-- Exercise prompt --
If a line in the listing contains "their", copy it out whole.

-- Raw data follows --

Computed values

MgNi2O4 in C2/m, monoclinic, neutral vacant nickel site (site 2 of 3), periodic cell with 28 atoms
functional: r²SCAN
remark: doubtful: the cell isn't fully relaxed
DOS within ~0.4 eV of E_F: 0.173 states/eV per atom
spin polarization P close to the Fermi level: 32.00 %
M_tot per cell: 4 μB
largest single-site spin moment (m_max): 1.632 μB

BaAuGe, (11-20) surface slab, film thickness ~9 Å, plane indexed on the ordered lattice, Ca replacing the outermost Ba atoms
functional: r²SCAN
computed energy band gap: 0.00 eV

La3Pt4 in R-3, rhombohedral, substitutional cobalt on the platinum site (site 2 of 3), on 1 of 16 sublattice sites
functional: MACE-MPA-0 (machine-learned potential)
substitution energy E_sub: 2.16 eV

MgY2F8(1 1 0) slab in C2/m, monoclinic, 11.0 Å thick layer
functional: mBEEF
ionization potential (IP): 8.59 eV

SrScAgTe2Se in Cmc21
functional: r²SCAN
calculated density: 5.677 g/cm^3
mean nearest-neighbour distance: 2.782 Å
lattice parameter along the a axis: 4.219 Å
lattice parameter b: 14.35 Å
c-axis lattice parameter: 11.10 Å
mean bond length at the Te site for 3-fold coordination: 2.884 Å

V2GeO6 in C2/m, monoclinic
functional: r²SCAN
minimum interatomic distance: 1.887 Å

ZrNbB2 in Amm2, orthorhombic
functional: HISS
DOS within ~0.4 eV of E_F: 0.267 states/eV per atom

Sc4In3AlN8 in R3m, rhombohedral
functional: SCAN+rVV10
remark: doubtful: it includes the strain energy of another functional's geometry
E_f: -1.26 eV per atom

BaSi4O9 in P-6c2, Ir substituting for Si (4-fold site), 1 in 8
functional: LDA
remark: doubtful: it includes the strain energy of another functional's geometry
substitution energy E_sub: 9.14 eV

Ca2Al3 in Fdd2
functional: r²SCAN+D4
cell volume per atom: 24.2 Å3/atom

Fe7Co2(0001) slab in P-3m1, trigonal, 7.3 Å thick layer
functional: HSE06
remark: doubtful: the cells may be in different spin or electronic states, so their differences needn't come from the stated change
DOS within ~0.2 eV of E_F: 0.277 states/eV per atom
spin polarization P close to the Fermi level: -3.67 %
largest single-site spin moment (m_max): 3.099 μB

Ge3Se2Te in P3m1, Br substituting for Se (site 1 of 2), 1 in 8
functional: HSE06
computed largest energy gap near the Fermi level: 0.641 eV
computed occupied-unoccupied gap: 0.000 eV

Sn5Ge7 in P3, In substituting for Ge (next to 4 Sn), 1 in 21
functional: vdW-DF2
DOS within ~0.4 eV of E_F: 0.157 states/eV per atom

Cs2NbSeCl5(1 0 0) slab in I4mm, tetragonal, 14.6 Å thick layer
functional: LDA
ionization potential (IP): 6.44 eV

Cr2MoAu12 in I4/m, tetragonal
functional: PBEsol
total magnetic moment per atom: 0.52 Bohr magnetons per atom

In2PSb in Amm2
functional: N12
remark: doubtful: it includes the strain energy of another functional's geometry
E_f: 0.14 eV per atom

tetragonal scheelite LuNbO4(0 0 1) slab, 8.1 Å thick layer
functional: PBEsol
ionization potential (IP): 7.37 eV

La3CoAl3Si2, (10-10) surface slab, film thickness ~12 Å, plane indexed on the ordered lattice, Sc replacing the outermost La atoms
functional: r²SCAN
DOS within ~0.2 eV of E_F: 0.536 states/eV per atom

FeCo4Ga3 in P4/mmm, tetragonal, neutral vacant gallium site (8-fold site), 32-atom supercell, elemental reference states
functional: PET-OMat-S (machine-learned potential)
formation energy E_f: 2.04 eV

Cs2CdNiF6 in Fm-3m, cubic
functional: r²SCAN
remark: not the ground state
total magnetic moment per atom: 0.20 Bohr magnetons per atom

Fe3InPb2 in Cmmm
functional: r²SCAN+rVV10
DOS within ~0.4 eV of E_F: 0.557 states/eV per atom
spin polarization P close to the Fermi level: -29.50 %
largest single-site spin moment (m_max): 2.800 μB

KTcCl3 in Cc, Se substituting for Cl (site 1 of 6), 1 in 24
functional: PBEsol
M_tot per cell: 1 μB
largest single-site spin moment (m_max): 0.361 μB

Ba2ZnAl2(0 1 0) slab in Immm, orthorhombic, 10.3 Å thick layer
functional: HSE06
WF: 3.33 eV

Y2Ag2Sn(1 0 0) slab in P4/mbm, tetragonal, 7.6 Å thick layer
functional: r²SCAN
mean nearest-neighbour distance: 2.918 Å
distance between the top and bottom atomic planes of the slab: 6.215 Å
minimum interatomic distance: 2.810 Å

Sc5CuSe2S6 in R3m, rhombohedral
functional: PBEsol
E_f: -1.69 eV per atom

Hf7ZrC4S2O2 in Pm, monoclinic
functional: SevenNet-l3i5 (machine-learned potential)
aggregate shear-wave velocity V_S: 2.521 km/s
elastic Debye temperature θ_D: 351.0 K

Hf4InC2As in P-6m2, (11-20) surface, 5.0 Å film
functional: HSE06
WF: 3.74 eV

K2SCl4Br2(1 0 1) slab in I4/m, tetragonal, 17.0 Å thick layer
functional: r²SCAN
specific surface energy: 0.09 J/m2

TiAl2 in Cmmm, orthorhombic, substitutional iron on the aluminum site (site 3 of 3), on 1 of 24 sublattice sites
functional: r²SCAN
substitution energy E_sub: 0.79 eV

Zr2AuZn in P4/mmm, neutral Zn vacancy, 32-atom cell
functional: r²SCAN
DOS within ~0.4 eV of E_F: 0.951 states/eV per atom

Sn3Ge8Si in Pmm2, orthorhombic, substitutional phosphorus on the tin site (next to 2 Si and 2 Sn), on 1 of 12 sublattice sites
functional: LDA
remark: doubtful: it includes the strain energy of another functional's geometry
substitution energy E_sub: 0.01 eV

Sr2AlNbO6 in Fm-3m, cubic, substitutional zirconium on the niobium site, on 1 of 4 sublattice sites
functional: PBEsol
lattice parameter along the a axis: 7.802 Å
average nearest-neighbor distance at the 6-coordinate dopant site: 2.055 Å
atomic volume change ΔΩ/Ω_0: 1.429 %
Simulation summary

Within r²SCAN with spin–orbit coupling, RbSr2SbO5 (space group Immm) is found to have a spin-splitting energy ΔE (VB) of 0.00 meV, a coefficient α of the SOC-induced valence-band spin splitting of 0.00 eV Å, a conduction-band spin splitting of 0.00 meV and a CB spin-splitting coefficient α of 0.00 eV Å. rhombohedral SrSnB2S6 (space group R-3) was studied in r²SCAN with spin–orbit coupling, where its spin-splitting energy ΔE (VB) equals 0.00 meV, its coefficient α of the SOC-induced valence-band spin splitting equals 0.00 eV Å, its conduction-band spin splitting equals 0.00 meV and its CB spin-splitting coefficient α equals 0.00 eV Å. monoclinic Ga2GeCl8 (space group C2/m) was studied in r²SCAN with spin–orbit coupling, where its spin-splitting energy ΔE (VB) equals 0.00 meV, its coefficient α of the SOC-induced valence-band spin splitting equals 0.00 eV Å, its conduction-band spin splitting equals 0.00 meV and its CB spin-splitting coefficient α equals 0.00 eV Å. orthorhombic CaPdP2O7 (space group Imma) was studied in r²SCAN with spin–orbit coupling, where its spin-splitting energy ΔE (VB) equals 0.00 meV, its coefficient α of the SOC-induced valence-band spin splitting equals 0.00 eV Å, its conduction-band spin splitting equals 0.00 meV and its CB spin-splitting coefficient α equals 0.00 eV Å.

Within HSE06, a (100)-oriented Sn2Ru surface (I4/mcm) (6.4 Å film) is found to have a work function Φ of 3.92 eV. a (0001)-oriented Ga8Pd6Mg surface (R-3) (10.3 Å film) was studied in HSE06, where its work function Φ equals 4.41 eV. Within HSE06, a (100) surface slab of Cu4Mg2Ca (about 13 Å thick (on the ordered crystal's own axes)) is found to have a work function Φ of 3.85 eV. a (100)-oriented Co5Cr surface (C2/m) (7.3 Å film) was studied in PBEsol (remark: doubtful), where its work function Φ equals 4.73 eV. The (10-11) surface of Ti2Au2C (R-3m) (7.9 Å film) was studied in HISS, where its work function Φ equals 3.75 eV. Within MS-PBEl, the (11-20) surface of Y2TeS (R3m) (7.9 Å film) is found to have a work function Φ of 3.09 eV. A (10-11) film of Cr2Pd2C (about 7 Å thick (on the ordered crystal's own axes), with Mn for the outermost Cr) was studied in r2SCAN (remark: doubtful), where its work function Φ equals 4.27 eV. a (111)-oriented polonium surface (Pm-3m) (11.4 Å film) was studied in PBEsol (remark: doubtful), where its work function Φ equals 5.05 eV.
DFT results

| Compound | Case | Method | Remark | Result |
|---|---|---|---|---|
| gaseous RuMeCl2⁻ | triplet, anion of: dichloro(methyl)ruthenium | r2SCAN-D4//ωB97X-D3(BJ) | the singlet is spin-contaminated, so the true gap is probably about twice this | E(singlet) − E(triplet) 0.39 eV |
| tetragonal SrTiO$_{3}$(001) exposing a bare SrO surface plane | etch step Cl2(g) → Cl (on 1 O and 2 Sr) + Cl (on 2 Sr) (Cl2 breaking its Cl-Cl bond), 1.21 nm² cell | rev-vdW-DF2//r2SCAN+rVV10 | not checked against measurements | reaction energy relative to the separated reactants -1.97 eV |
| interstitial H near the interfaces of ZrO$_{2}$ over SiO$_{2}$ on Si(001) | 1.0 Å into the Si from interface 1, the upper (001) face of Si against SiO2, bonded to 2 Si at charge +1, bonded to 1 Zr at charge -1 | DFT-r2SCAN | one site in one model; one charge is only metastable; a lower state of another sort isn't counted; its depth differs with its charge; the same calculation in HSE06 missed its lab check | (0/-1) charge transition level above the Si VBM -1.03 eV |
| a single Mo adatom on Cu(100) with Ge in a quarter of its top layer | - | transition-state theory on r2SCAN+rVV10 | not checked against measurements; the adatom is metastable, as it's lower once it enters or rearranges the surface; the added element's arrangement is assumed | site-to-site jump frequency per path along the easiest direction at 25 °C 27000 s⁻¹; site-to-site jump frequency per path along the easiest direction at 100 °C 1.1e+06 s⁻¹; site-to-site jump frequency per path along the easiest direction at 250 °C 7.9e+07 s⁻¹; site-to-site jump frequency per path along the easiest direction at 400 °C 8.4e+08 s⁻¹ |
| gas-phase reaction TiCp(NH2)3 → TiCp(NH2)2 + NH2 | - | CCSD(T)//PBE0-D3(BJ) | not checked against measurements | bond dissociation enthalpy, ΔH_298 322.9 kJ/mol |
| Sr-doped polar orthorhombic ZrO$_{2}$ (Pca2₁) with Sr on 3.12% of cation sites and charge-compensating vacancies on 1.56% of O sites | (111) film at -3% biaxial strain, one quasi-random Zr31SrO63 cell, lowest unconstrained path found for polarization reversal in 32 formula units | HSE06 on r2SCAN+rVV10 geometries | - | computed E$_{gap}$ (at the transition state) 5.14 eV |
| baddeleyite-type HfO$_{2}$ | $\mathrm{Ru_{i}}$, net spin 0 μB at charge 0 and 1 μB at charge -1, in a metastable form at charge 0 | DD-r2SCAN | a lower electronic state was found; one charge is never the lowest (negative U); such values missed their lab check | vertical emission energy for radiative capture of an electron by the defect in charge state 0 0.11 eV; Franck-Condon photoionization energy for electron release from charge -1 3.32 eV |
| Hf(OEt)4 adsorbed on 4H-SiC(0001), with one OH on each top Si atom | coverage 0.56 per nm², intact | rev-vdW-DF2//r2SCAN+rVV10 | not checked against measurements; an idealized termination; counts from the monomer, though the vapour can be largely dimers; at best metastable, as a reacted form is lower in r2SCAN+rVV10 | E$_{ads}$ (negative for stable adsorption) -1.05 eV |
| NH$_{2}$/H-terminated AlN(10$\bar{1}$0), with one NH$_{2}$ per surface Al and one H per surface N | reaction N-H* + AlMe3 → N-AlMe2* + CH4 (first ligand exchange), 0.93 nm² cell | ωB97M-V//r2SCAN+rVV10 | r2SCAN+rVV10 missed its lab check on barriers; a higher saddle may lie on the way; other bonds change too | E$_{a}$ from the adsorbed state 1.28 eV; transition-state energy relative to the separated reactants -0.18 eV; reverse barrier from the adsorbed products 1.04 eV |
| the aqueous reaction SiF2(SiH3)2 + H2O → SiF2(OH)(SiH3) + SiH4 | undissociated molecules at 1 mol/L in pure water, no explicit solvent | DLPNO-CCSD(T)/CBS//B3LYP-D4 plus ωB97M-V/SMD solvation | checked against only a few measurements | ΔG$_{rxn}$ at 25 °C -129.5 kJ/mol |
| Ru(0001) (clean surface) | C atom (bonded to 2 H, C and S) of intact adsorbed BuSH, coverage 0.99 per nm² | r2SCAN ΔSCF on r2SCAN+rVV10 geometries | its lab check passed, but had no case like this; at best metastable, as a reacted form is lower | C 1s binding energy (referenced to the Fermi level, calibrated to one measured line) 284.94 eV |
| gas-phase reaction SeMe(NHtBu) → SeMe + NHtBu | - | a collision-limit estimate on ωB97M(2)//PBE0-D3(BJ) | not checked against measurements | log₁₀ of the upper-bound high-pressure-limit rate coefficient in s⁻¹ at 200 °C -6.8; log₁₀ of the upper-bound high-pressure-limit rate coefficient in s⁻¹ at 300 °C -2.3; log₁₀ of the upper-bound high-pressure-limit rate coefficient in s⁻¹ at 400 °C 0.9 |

-- Raw data concluded --

-- Written reply --
remark: doubtful: the cells may be in different spin or electronic states, so their differences needn't come from the stated change
| baddeleyite-type HfO$_{2}$ | $\mathrm{Ru_{i}}$, net spin 0 μB at charge 0 and 1 μB at charge -1, in a metastable form at charge 0 | DD-r2SCAN | a lower electronic state was found; one charge is never the lowest (negative U); such values missed their lab check | vertical emission energy for radiative capture of an electron by the defect in charge state 0 0.11 eV; Franck-Condon photoionization energy for electron release from charge -1 3.32 eV |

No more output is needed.